__What is expected__. Without changing anything, set down every line shown below.

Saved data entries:
Simulation summary

1. GeSi<sub>3</sub>O<sub>8</sub> in Cmmm: GGA-PBEsol m<sub>e</sub>* 0.42 m_0
2. Sc3Ga2AlN6 in P3m1: AM05 m<sub>e</sub>* 0.27 m_0
3. TaNbO5 in Pmn21, +1.5% biaxial strain in the (001) plane: GGA-PBEsol m<sub>e</sub>* 0.59 m_0
4. Hf<sub>2</sub>SrCaO<sub>6</sub> in P4/mmm: r²SCAN m<sub>e</sub>* 0.50 m_0
5. GaInCdO<sub>4</sub> in Imma, -2.25% biaxial strain in (100), no Poisson relaxation: GGA-PBE m<sub>e</sub>* 0.18 m_0
6. NaCrO2 in C2/m, -1.5% biaxial strain in the (001) plane: GGA-PBEsol (remark: doubtful) m<sub>e</sub>* 1.82 m_0
7. GeSi5C5Sn in R3, -1% biaxial strain in the (0001) plane: GGA-PBE (remark: doubtful) m<sub>e</sub>* 0.36 m_0
8. MgGeO<sub>3</sub> in R32, +1.6% biaxial strain in (11-20), no Poisson relaxation: GGA-PBE m<sub>e</sub>* 0.28 m_0
9. Zn<sub>3</sub>MgO<sub>4</sub> in R3m, -2% [1-100] uniaxial strain: GGA-PBEsol (remark: doubtful: the differences between the cells may be largely numerical noise or rounding) m<sub>e</sub>* 0.18 m_0
10. SnTi<sub>2</sub>Pb<sub>3</sub>O<sub>9</sub> in Pm, (001)-plane biaxial strain: +1.5%: LDA+U (remark: doubtful) m<sub>e</sub>* 0.89 m_0
11. GaInS<sub>2</sub> in P6<sub>3</sub>mc: DFT-LDA m<sub>e</sub>* 0.14 m_0
12. chalcopyrite AlCuS<sub>2</sub>: PW91 m<sub>e</sub>* 0.21 m_0 [experimental value: electron mass 0.12 m_e (single crystal, exciton reflectivity analysis)]
13. Sn<sub>4</sub>S<sub>7</sub>Se in Cm, +1% [001] uniaxial strain: PBE+D3(BJ) m<sub>e</sub>* 0.38 m_0
14. TaTi<sub>2</sub>LaO<sub>8</sub> in I-4m2: GGA-PBEsol m<sub>e</sub>* 1.05 m_0
15. monoclinic ZrO2 in P21/c, +2% uniaxial strain along [001], other dimensions held: DFT-LDA m<sub>e</sub>* 1.47 m_0
16. Ga<sub>4</sub>Hg<sub>11</sub>P<sub>4</sub>Cl<sub>16</sub> in C2/m, -1% [001] uniaxial strain: r2SCAN+D4 m<sub>e</sub>* 0.65 m_0
17. GeSi5N8 in I-4, +4.5% biaxial strain in the (100) plane, other dimensions held: r2SCAN+D3(BJ)-ATM m<sub>e</sub>* 0.44 m_0
18. Ga<sub>2</sub>B<sub>3</sub>N<sub>4</sub>As in Imm2: GGA-PBEsol m<sub>e</sub>* 0.39 m_0
19. H<sub>4</sub>MnO<sub>2</sub>BrCl in Cm, +1% [010] uniaxial strain: GGA-PBE (remark: doubtful) m<sub>e</sub>* 2.57 m_0
20. Si<sub>3</sub>Ge<sub>3</sub>N<sub>8</sub> in R3, +4.5% [0001] uniaxial strain: PBE+D3(BJ) m<sub>e</sub>* 0.31 m_0
21. In<sub>2</sub>Ba<sub>3</sub>O<sub>6</sub> in I4/mmm, (100)-plane biaxial strain: -1.6%: GGA-PBEsol m<sub>e</sub>* 0.31 m_0
22. Cd<sub>2</sub>Mg<sub>3</sub>O<sub>5</sub> in Immm, (001)-plane biaxial strain: +3%: DFT-LDA m<sub>e</sub>* 0.23 m_0
23. Zr2N2S in P-3m1, -1.2% biaxial strain in the (11-20) plane: GGA-PBEsol m<sub>e</sub>* 0.43 m_0
24. BiNaO<sub>3</sub> in R3c: GGA-PBEsol m<sub>e</sub>* 0.66 m_0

__Solved problem__.
Simulation summary

1. GeSi<sub>3</sub>O<sub>8</sub> in Cmmm: GGA-PBEsol m<sub>e</sub>* 0.42 m_0
2. Sc3Ga2AlN6 in P3m1: AM05 m<sub>e</sub>* 0.27 m_0
3. TaNbO5 in Pmn21, +1.5% biaxial strain in the (001) plane: GGA-PBEsol m<sub>e</sub>* 0.59 m_0
4. Hf<sub>2</sub>SrCaO<sub>6</sub> in P4/mmm: r²SCAN m<sub>e</sub>* 0.50 m_0
5. GaInCdO<sub>4</sub> in Imma, -2.25% biaxial strain in (100), no Poisson relaxation: GGA-PBE m<sub>e</sub>* 0.18 m_0
6. NaCrO2 in C2/m, -1.5% biaxial strain in the (001) plane: GGA-PBEsol (remark: doubtful) m<sub>e</sub>* 1.82 m_0
7. GeSi5C5Sn in R3, -1% biaxial strain in the (0001) plane: GGA-PBE (remark: doubtful) m<sub>e</sub>* 0.36 m_0
8. MgGeO<sub>3</sub> in R32, +1.6% biaxial strain in (11-20), no Poisson relaxation: GGA-PBE m<sub>e</sub>* 0.28 m_0
9. Zn<sub>3</sub>MgO<sub>4</sub> in R3m, -2% [1-100] uniaxial strain: GGA-PBEsol (remark: doubtful: the differences between the cells may be largely numerical noise or rounding) m<sub>e</sub>* 0.18 m_0
10. SnTi<sub>2</sub>Pb<sub>3</sub>O<sub>9</sub> in Pm, (001)-plane biaxial strain: +1.5%: LDA+U (remark: doubtful) m<sub>e</sub>* 0.89 m_0
11. GaInS<sub>2</sub> in P6<sub>3</sub>mc: DFT-LDA m<sub>e</sub>* 0.14 m_0
12. chalcopyrite AlCuS<sub>2</sub>: PW91 m<sub>e</sub>* 0.21 m_0 [experimental value: electron mass 0.12 m_e (single crystal, exciton reflectivity analysis)]
13. Sn<sub>4</sub>S<sub>7</sub>Se in Cm, +1% [001] uniaxial strain: PBE+D3(BJ) m<sub>e</sub>* 0.38 m_0
14. TaTi<sub>2</sub>LaO<sub>8</sub> in I-4m2: GGA-PBEsol m<sub>e</sub>* 1.05 m_0
15. monoclinic ZrO2 in P21/c, +2% uniaxial strain along [001], other dimensions held: DFT-LDA m<sub>e</sub>* 1.47 m_0
16. Ga<sub>4</sub>Hg<sub>11</sub>P<sub>4</sub>Cl<sub>16</sub> in C2/m, -1% [001] uniaxial strain: r2SCAN+D4 m<sub>e</sub>* 0.65 m_0
17. GeSi5N8 in I-4, +4.5% biaxial strain in the (100) plane, other dimensions held: r2SCAN+D3(BJ)-ATM m<sub>e</sub>* 0.44 m_0
18. Ga<sub>2</sub>B<sub>3</sub>N<sub>4</sub>As in Imm2: GGA-PBEsol m<sub>e</sub>* 0.39 m_0
19. H<sub>4</sub>MnO<sub>2</sub>BrCl in Cm, +1% [010] uniaxial strain: GGA-PBE (remark: doubtful) m<sub>e</sub>* 2.57 m_0
20. Si<sub>3</sub>Ge<sub>3</sub>N<sub>8</sub> in R3, +4.5% [0001] uniaxial strain: PBE+D3(BJ) m<sub>e</sub>* 0.31 m_0
21. In<sub>2</sub>Ba<sub>3</sub>O<sub>6</sub> in I4/mmm, (100)-plane biaxial strain: -1.6%: GGA-PBEsol m<sub>e</sub>* 0.31 m_0
22. Cd<sub>2</sub>Mg<sub>3</sub>O<sub>5</sub> in Immm, (001)-plane biaxial strain: +3%: DFT-LDA m<sub>e</sub>* 0.23 m_0
23. Zr2N2S in P-3m1, -1.2% biaxial strain in the (11-20) plane: GGA-PBEsol m<sub>e</sub>* 0.43 m_0
24. BiNaO<sub>3</sub> in R3c: GGA-PBEsol m<sub>e</sub>* 0.66 m_0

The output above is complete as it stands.